● Work instructions: Only the lines with the string "center" are needed; return each of them from the entries below.

● Records provided:
---------------
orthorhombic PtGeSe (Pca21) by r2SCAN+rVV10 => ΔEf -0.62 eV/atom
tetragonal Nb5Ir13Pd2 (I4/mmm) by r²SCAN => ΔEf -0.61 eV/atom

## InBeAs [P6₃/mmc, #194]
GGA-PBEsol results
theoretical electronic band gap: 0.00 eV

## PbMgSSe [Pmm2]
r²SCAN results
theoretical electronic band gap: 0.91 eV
---------------
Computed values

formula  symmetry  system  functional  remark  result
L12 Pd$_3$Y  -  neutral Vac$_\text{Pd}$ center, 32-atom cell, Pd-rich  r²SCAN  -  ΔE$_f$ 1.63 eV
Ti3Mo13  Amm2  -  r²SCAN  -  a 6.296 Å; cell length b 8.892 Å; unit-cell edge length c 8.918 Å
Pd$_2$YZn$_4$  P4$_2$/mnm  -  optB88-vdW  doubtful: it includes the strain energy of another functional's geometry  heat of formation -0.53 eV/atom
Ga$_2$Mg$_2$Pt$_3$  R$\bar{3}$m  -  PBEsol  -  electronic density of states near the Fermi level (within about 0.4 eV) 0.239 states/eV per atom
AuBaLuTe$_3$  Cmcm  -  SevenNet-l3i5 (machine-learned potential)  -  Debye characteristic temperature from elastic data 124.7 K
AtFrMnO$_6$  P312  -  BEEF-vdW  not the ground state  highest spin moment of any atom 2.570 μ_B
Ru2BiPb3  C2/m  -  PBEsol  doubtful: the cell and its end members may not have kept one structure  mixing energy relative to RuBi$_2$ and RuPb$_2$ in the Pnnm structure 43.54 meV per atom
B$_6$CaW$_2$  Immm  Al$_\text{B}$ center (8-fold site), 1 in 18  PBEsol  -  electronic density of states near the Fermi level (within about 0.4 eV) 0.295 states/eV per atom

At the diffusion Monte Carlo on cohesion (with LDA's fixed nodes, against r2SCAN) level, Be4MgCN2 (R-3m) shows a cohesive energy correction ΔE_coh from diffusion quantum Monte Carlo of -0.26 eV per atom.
---------------
● Solved exercise:
L12 Pd$_3$Y  -  neutral Vac$_\text{Pd}$ center, 32-atom cell, Pd-rich  r²SCAN  -  ΔE$_f$ 1.63 eV
B$_6$CaW$_2$  Immm  Al$_\text{B}$ center (8-fold site), 1 in 18  PBEsol  -  electronic density of states near the Fermi level (within about 0.4 eV) 0.295 states/eV per atom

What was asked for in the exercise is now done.